**Work task:** Give again, exactly as written, each line of the material below starting at the line that contains "O 1.333 3.262 19.298" and ending at the line that contains "O 4.76 3.185 26.662". Both ends count, and no other line does.

◇ ◇ ◇

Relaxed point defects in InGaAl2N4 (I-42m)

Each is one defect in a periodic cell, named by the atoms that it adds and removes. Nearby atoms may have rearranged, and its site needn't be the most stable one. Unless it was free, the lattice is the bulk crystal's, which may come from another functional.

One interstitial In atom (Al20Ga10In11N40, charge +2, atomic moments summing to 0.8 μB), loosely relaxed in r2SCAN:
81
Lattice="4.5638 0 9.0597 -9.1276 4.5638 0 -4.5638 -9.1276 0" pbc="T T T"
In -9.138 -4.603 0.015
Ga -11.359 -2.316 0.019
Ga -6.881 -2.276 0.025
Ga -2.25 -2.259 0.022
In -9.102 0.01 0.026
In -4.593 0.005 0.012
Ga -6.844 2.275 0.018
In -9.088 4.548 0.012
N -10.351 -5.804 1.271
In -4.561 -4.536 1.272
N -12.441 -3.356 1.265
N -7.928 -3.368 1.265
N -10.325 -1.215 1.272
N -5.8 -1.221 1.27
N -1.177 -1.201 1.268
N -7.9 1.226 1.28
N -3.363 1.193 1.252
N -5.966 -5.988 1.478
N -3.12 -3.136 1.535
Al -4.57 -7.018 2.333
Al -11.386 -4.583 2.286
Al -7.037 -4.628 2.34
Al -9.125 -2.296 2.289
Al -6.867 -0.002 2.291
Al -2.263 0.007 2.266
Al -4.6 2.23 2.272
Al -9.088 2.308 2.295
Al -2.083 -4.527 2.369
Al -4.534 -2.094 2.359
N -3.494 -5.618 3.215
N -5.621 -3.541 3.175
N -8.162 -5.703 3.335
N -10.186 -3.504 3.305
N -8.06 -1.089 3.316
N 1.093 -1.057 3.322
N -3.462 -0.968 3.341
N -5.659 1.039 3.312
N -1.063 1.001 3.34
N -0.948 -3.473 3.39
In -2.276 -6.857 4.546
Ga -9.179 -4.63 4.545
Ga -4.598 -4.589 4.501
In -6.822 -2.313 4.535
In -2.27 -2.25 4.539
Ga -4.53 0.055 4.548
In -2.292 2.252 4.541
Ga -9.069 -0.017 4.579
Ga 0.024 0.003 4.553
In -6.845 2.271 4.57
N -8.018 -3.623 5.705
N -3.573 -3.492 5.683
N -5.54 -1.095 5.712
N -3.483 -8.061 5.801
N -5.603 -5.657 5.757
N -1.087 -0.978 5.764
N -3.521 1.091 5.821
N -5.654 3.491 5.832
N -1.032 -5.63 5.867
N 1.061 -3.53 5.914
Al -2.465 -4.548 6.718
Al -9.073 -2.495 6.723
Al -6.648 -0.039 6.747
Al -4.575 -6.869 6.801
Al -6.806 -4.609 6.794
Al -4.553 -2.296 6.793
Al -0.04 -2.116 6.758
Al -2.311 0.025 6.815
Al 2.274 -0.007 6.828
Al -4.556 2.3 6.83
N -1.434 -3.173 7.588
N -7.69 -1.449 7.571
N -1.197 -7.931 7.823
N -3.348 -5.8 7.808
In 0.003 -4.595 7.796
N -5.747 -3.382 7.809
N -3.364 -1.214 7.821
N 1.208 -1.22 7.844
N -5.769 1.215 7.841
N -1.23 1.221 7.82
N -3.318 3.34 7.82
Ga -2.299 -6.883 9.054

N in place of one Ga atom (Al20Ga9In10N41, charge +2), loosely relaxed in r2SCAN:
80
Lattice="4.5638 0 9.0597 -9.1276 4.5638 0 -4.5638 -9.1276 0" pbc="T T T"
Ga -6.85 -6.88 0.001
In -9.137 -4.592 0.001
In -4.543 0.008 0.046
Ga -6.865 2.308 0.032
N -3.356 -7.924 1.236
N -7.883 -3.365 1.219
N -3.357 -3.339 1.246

◇ ◇ ◇

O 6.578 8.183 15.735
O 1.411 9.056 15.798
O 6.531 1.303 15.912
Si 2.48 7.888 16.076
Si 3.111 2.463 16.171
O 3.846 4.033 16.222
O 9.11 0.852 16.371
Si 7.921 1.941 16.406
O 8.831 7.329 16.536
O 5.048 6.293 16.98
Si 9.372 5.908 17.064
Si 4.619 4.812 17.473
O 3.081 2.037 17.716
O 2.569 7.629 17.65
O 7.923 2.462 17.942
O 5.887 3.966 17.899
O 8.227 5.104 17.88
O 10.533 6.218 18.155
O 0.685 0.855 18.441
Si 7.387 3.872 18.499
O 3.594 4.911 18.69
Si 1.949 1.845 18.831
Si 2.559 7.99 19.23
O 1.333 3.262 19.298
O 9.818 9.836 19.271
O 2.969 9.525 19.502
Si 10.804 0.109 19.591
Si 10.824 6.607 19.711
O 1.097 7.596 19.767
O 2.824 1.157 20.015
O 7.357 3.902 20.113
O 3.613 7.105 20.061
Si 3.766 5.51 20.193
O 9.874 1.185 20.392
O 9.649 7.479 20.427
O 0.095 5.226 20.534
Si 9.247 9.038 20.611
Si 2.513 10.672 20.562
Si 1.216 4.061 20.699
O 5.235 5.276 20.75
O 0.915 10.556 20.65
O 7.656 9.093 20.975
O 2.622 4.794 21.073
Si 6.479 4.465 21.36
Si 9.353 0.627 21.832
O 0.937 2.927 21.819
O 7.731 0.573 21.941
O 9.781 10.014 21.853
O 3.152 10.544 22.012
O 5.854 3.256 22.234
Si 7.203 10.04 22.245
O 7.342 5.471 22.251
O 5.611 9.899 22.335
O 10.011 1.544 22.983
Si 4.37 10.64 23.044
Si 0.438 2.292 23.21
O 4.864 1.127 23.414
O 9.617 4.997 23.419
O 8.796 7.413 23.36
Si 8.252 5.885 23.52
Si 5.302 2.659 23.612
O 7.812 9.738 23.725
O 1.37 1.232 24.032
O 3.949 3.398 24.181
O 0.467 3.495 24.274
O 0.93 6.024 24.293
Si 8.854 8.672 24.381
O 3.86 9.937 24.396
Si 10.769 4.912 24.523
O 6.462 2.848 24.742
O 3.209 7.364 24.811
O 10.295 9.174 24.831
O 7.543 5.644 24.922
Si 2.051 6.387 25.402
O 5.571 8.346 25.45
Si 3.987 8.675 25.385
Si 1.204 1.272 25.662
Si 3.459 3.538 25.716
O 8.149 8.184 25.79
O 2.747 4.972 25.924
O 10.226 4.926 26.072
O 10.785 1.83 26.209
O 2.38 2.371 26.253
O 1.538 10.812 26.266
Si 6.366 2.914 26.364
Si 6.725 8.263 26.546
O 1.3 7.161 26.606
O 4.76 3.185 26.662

◇ ◇ ◇

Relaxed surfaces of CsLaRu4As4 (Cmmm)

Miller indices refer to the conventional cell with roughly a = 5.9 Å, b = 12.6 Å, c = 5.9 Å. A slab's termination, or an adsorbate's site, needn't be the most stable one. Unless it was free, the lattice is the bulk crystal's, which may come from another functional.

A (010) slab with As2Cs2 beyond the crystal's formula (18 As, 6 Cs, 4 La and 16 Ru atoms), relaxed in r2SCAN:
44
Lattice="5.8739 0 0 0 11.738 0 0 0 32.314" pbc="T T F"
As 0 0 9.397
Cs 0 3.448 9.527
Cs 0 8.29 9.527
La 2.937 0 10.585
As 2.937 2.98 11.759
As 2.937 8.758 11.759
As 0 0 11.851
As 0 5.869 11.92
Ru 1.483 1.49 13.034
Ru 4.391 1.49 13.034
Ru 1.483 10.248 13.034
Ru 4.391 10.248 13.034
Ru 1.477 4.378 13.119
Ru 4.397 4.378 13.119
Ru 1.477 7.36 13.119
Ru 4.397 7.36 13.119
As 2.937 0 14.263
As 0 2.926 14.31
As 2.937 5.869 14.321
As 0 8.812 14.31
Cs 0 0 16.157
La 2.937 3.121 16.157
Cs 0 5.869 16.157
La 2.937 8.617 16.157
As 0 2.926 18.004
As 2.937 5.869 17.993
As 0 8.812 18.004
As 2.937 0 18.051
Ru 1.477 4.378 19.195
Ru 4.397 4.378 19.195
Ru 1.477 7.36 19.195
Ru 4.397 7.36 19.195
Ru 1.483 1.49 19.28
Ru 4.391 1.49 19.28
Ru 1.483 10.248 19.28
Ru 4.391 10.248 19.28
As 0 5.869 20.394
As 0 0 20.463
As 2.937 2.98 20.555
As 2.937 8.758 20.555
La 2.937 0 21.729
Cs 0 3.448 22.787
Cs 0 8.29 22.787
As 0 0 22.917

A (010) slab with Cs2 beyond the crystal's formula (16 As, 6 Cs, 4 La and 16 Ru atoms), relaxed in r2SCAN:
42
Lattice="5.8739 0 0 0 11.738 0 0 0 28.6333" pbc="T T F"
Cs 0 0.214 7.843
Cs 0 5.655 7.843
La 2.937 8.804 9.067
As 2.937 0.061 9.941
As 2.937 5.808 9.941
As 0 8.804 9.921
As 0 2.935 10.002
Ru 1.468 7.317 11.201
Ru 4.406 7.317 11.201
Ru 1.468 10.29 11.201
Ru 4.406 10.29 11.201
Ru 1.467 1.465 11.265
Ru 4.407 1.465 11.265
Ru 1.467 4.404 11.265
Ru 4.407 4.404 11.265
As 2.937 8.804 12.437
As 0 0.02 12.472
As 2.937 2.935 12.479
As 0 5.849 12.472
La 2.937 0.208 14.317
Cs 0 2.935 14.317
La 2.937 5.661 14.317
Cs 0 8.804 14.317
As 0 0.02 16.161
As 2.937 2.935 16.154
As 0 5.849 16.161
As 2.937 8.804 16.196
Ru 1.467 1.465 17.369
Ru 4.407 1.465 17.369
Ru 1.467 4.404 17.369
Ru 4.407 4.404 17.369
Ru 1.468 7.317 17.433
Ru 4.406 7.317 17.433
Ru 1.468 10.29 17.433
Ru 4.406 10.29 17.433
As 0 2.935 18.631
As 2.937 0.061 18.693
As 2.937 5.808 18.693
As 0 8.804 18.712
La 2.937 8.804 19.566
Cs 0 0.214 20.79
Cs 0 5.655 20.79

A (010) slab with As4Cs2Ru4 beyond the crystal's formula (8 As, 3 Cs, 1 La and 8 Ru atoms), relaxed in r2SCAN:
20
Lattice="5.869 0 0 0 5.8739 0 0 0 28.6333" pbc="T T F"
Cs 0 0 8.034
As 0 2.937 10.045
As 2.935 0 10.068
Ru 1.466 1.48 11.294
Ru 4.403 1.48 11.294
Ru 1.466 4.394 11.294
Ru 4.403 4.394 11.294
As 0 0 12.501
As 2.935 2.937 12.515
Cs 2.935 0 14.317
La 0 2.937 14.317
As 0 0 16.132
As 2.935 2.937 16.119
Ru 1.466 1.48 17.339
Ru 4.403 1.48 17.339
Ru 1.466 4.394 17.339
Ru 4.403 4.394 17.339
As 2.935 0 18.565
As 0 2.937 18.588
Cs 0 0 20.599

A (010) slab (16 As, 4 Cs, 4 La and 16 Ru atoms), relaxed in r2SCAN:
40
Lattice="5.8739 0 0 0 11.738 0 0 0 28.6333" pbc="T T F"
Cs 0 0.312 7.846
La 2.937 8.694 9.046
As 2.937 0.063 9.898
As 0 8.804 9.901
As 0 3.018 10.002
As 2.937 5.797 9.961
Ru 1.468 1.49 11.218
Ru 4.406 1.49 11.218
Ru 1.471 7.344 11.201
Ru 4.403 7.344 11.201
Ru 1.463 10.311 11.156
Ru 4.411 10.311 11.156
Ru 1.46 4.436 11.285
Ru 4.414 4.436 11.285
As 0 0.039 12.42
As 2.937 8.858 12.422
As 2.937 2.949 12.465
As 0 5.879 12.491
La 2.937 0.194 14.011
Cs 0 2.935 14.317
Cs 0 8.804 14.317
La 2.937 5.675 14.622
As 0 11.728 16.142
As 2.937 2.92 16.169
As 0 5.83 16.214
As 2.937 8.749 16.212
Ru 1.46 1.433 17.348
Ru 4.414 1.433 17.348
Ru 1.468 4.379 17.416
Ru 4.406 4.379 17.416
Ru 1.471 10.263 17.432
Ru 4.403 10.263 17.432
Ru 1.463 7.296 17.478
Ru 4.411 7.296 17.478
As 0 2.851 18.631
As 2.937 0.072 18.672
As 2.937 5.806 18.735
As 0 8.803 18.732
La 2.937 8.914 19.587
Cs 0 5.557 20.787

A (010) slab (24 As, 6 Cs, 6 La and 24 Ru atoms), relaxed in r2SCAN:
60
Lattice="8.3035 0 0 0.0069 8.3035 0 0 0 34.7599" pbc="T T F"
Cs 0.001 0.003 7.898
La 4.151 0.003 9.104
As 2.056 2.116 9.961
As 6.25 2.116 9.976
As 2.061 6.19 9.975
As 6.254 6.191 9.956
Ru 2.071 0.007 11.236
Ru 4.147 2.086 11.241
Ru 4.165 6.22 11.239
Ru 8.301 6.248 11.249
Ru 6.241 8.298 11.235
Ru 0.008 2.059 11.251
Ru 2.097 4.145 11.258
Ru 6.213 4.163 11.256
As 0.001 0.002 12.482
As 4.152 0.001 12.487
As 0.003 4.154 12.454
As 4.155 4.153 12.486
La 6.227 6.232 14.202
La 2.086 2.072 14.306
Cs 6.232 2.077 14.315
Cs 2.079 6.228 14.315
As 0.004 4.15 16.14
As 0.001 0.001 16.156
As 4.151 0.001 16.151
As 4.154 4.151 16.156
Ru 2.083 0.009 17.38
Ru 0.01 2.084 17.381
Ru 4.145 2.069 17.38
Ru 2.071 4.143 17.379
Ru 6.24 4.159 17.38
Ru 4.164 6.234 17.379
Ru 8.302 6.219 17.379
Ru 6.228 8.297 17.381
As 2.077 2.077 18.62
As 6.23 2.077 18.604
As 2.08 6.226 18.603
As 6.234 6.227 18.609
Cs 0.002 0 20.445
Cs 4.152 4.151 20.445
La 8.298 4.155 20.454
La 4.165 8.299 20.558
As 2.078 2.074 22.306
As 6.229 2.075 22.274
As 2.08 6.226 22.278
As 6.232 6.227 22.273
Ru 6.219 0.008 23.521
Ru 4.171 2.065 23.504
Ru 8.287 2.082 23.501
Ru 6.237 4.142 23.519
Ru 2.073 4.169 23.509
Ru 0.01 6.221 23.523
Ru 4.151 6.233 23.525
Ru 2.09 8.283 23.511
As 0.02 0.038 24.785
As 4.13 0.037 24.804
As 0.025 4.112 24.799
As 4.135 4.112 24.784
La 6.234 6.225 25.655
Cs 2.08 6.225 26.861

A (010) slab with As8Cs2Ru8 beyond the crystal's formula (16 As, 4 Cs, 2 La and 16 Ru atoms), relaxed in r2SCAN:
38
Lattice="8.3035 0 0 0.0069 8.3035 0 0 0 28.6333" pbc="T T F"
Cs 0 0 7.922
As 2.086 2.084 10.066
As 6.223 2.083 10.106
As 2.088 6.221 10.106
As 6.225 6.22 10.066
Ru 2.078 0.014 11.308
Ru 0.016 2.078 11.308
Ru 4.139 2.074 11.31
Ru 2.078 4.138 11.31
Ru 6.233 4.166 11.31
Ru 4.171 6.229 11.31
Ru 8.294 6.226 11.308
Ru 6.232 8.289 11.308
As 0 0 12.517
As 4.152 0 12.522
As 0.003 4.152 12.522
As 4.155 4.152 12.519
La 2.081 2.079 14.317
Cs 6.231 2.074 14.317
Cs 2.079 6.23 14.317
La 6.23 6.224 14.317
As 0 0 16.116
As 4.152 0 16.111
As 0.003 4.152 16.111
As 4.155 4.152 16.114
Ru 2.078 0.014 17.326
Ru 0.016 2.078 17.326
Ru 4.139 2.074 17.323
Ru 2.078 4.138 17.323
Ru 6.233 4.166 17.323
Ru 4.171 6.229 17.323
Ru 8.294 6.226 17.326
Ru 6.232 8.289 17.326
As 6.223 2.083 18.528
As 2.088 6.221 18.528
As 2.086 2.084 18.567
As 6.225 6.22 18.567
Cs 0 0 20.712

◇ ◇ ◇

**Result:**
O 1.333 3.262 19.298
O 9.818 9.836 19.271
O 2.969 9.525 19.502
Si 10.804 0.109 19.591
Si 10.824 6.607 19.711
O 1.097 7.596 19.767
O 2.824 1.157 20.015
O 7.357 3.902 20.113
O 3.613 7.105 20.061
Si 3.766 5.51 20.193
O 9.874 1.185 20.392
O 9.649 7.479 20.427
O 0.095 5.226 20.534
Si 9.247 9.038 20.611
Si 2.513 10.672 20.562
Si 1.216 4.061 20.699
O 5.235 5.276 20.75
O 0.915 10.556 20.65
O 7.656 9.093 20.975
O 2.622 4.794 21.073
Si 6.479 4.465 21.36
Si 9.353 0.627 21.832
O 0.937 2.927 21.819
O 7.731 0.573 21.941
O 9.781 10.014 21.853
O 3.152 10.544 22.012
O 5.854 3.256 22.234
Si 7.203 10.04 22.245
O 7.342 5.471 22.251
O 5.611 9.899 22.335
O 10.011 1.544 22.983
Si 4.37 10.64 23.044
Si 0.438 2.292 23.21
O 4.864 1.127 23.414
O 9.617 4.997 23.419
O 8.796 7.413 23.36
Si 8.252 5.885 23.52
Si 5.302 2.659 23.612
O 7.812 9.738 23.725
O 1.37 1.232 24.032
O 3.949 3.398 24.181
O 0.467 3.495 24.274
O 0.93 6.024 24.293
Si 8.854 8.672 24.381
O 3.86 9.937 24.396
Si 10.769 4.912 24.523
O 6.462 2.848 24.742
O 3.209 7.364 24.811
O 10.295 9.174 24.831
O 7.543 5.644 24.922
Si 2.051 6.387 25.402
O 5.571 8.346 25.45
Si 3.987 8.675 25.385
Si 1.204 1.272 25.662
Si 3.459 3.538 25.716
O 8.149 8.184 25.79
O 2.747 4.972 25.924
O 10.226 4.926 26.072
O 10.785 1.83 26.209
O 2.38 2.371 26.253
O 1.538 10.812 26.266
Si 6.366 2.914 26.364
Si 6.725 8.263 26.546
O 1.3 7.161 26.606
O 4.76 3.185 26.662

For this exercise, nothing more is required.